### Exercise
From the entries below, copy every line that holds the word "largest".

[Stored data]
First-principles data

Calculations on Co2P (space group Fm-3m) (on the lattice of Ir2P) with DFT (PBEsol) yield an elastic constant C44 of 36.51 GPa, a largest spin moment on one atom of 0.000 μB, a Poisson's ratio (Hill average) of 0.144, a longitudinal speed of sound in a polycrystal of 4.637 km/s, a transverse speed of sound in a polycrystal of 2.991 km/s and an elastic Debye temperature of 403.9 K.

With DFT (PBEsol), we obtain for Ni3Pt (space group Pm-3m, No. 221) (on the lattice of Ni3Fe) an elastic constant C44 of 198.7 GPa, a largest spin moment on one atom of 0.490 μB, a Poisson's ratio (Hill average) of 0.333, a longitudinal speed of sound in a polycrystal of 6.155 km/s, a transverse speed of sound in a polycrystal of 3.083 km/s and an elastic Debye temperature of 468.6 K.

Calculations on Be3ZnSe4 (space group P-43m) with DFT (PBEsol) yield an elastic constant C44 of 56.69 GPa, a Poisson's ratio (Hill average) of 0.253, a longitudinal speed of sound in a polycrystal of 5.391 km/s, a transverse speed of sound in a polycrystal of 3.101 km/s and an elastic Debye temperature of 389.9 K.

With PET-OMat-S+D3(BJ) (machine-learned potential), we obtain for magnesium tin nitride (space group R-3m, No. 166) an elastic constant C44 of 101.7 GPa, a Poisson's ratio (Hill average) of 0.207, a longitudinal speed of sound in a polycrystal of 7.157 km/s, a transverse speed of sound in a polycrystal of 4.349 km/s and an elastic Debye temperature of 639.4 K.

With PET-MAD-S 1.6 (machine-learned potential), we obtain for Hg5S4Se (space group R3m) an elastic constant C44 of 10.49 GPa, a Poisson's ratio (Hill average) of 0.389, a longitudinal speed of sound in a polycrystal of 3.029 km/s, a transverse speed of sound in a polycrystal of 1.290 km/s and an elastic Debye temperature of 145.0 K.

With PET-OMat-S (machine-learned potential), we obtain for WNbO4 (space group P-421m, No. 113) (remark: doubtful: it relaxed to a cell whose proportions differ from the given one's by over 8%) an elastic constant C44 of 59.52 GPa, a Poisson's ratio (Hill average) of 0.342, a longitudinal speed of sound in a polycrystal of 6.219 km/s, a transverse speed of sound in a polycrystal of 3.045 km/s and an elastic Debye temperature of 437.1 K.

Calculations on LiCd3 (space group Pm-3m) with DFT (PBEsol) yield an elastic constant C44 of 24.30 GPa, a Poisson's ratio (Hill average) of 0.346, a longitudinal speed of sound in a polycrystal of 3.110 km/s, a transverse speed of sound in a polycrystal of 1.507 km/s and an elastic Debye temperature of 187.9 K.

Calculations on TaSi4C5 (space group P3m1, No. 156) with MACE-MPA-0 (machine-learned potential) yield an elastic constant C44 of 85.68 GPa.

Calculations on cubic zirconium mononitride with DFT (PBEsol) yield an elastic constant C44 of 124.7 GPa, a Poisson's ratio (Hill average) of 0.249, a longitudinal speed of sound in a polycrystal of 8.103 km/s, a transverse speed of sound in a polycrystal of 4.683 km/s and an elastic Debye temperature of 680.0 K. Experiment gives it a C44 of 138 GPa (rock salt), a Poisson's ratio of 0.25 and a Debye temperature of 515 K (B1, calorimetric, computed per mole of metal atoms only, low-temperature specific heat).

Calculations on WMoNi3Al7 (space group P312, No. 149) with MACE-MPA-0 (machine-learned potential) yield an elastic constant C44 of 69.96 GPa, a Poisson's ratio (Hill average) of 0.319, a longitudinal speed of sound in a polycrystal of 5.727 km/s, a transverse speed of sound in a polycrystal of 2.952 km/s and an elastic Debye temperature of 408.0 K.

Calculations on Pd2CuSn (space group P3m1) with PET-OMat-S (machine-learned potential) yield an elastic constant C44 of 38.60 GPa, a Poisson's ratio (Hill average) of 0.410, a longitudinal speed of sound in a polycrystal of 3.676 km/s, a transverse speed of sound in a polycrystal of 1.436 km/s and an elastic Debye temperature of 188.6 K.

With MACE-MPA-0 (machine-learned potential), we obtain for Hf5C4N (space group R-3m, No. 166) an elastic constant C44 of 197.7 GPa, a Poisson's ratio (Hill average) of 0.215, a longitudinal speed of sound in a polycrystal of 6.498 km/s, a transverse speed of sound in a polycrystal of 3.916 km/s and an elastic Debye temperature of 557.4 K.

Simulation summary

- Ba2CuAuSb2 (P-6m2), (10-10) surface, ending in Cu (out of CuSb) over Sb (out of AuSb) and 2 Ba and, on the other side, ending in Au (out of AuSb) over Sb (out of CuSb) and 2 Ba: r²SCAN+rVV10 average surface energy of the two slab faces 0.79 J/m², average tensile surface stress (τ11 + τ22)/2 -0.3 N/m
- η-MgZn2 (P63/mmc), (10-11) surface, ending in half a plane of Mg over 2 Zn and, on the other side, ending in half a plane of Mg over MgZn: r²SCAN average surface energy of the two slab faces 1.03 J/m², average tensile surface stress (τ11 + τ22)/2 1.7 N/m
- Sm2BiO2 (I4/mmm), (001) surface, ending in Sm over 2 O and, on the other side, ending in Bi over Sm: r²SCAN average surface energy of the two slab faces 1.29 J/m², average tensile surface stress (τ11 + τ22)/2 -0.4 N/m
- Li2MgIr (P-43m), (100) surface, ending in Li3Mg over 2 Li and, on the other side, ending in 2 Li over 2 Ir: r²SCAN average surface energy of the two slab faces 1.12 J/m², average tensile surface stress (τ11 + τ22)/2 1.1 N/m
- Ir2La6O(10-1) (P21/c), top layer O, then Ir and, on the other side, top layer Ir, then La: r²SCAN average surface energy of the two slab faces 0.87 J/m², average tensile surface stress (τ11 + τ22)/2 -0.4 N/m
- Ag3Sn(101) (Imm2), top layer AgSn, then 2 Ag and, on the other side, top layer 2 Ag, then AgSn: r²SCAN average surface energy of the two slab faces 0.54 J/m², average tensile surface stress (τ11 + τ22)/2 1.4 N/m
- AsMgPSn(110) (Cc), top layer Mg, then P and, on the other side, top layer As, then Mg, As and Sn: r²SCAN+rVV10 average surface energy of the two slab faces 1.02 J/m², average tensile surface stress (τ11 + τ22)/2 1.8 N/m
- AgAl3Sc4(010) (Pmmm), top layer Sc2Al2, then Sc2AgAl and, on the other side, top layer Sc2AgAl, then Sc2Al2: r²SCAN average surface energy of the two slab faces 1.34 J/m², average tensile surface stress (τ11 + τ22)/2 1.5 N/m
- Cr2MoO9Sr3(10-11) (P-3m1), top layer SrO, then CrO2, SrO and MoO2 and, on the other side, top layer CrO2, then SrO and MoO2: r²SCAN+U average surface energy of the two slab faces 1.48 J/m², occupied surface-state energy referenced to the valence band top 0.85 eV, average tensile surface stress (τ11 + τ22)/2 -0.5 N/m
- Ca8In3(001) (P-1), top layer 3 Ca, then In and, on the other side, top layer 2 Ca, then Ca: r²SCAN average surface energy of the two slab faces 0.60 J/m², average tensile surface stress (τ11 + τ22)/2 0.8 N/m
- yttrium tetraboride (YB4) (P4/mbm), (110) slab, top layer Y2B2, then B and, on the other side, top layer B, then 2 B: r²SCAN average surface energy of the two slab faces 2.62 J/m², average tensile surface stress (τ11 + τ22)/2 0.1 N/m
- InScSe2(10-11) (R3m), top layer Se, then In and, on the other side, top layer Se, then Sc: r²SCAN+rVV10 average surface energy of the two slab faces 0.58 J/m², average tensile surface stress (τ11 + τ22)/2 0.4 N/m
- AlNPr3(111) (Pm-3m), top layer N, then Pr3Al and, on the other side, top layer Pr3Al, then N: r²SCAN+rVV10 average surface energy of the two slab faces 1.49 J/m², average tensile surface stress (τ11 + τ22)/2 0.7 N/m
- Al10Au5Gd2Si2(001) (I4/mmm), top layer Gd, then Si and, on the other side, top layer Au, then 2 Al and Au: r²SCAN average surface energy of the two slab faces 1.48 J/m², average tensile surface stress (τ11 + τ22)/2 0.2 N/m
- AlCLa3(111) (Pm-3m), top layer C, then La3Al and, on the other side, top layer La3Al, then C: r²SCAN average surface energy of the two slab faces 0.83 J/m², average tensile surface stress (τ11 + τ22)/2 1.3 N/m
- ordered Ba0.5Sr0.5CuSF(101) (P4mm), top layer Ba, then Cu and, on the other side, top layer Sr, then F: r²SCAN average surface energy of the two slab faces 0.67 J/m², average tensile surface stress (τ11 + τ22)/2 0.2 N/m
- CoO6RuSr3(001) (C2/c), top layer Sr, then O and, on the other side, top layer O, then SrCo, pattern: 2 of 2 that end so: r²SCAN+U average surface energy of the two slab faces 1.20 J/m², occupied surface-state energy referenced to the valence band top 0.17 eV, average tensile surface stress (τ11 + τ22)/2 -0.1 N/m
- CoGa5Y(001) (P4/mmm), top layer 2 Ga, then Co and, on the other side, top layer YGa, then 2 Ga: r²SCAN average surface energy of the two slab faces 1.13 J/m², average tensile surface stress (τ11 + τ22)/2 1.9 N/m
- A15 Nb3Rh(111), top layer 3 Nb, then Rh and, on the other side, top layer Rh, then 3 Nb: r²SCAN average surface energy of the two slab faces 2.66 J/m², average tensile surface stress (τ11 + τ22)/2 2.7 N/m
- Fe3Ge2V2(01-12) (R3m), top layer half a plane of Fe, then 2 V and, on the other side, top layer half a plane of Fe, then 2 Ge: r²SCAN average surface energy of the two slab faces 2.79 J/m², average tensile surface stress (τ11 + τ22)/2 1.4 N/m
- Ba2AgMoO6 (C2/m), (001) surface, ending in Ag over O and, on the other side, ending in O over Ba: r²SCAN average surface energy of the two slab faces 0.68 J/m², average tensile surface stress (τ11 + τ22)/2 0.1 N/m
- Au2Ba3(0001) (R-3), top layer 3 Ba, then 3 Au and, on the other side, top layer Ba, then 3 Ba: r²SCAN average surface energy of the two slab faces 0.43 J/m², average tensile surface stress (τ11 + τ22)/2 0.6 N/m
- IrRh3Sr2(10-11) (R-3m), top layer Rh, then Sr and, on the other side, top layer Sr, then Rh2Ir: r²SCAN average surface energy of the two slab faces 1.22 J/m², average tensile surface stress (τ11 + τ22)/2 2.3 N/m
- UPtGe (Imm2), (011) surface, ending in Ge over U and, on the other side, ending in Pt over U: r²SCAN average surface energy of the two slab faces 1.24 J/m², average tensile surface stress (τ11 + τ22)/2 1.1 N/m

### Solved exercise
Calculations on Co2P (space group Fm-3m) (on the lattice of Ir2P) with DFT (PBEsol) yield an elastic constant C44 of 36.51 GPa, a largest spin moment on one atom of 0.000 μB, a Poisson's ratio (Hill average) of 0.144, a longitudinal speed of sound in a polycrystal of 4.637 km/s, a transverse speed of sound in a polycrystal of 2.991 km/s and an elastic Debye temperature of 403.9 K.
With DFT (PBEsol), we obtain for Ni3Pt (space group Pm-3m, No. 221) (on the lattice of Ni3Fe) an elastic constant C44 of 198.7 GPa, a largest spin moment on one atom of 0.490 μB, a Poisson's ratio (Hill average) of 0.333, a longitudinal speed of sound in a polycrystal of 6.155 km/s, a transverse speed of sound in a polycrystal of 3.083 km/s and an elastic Debye temperature of 468.6 K.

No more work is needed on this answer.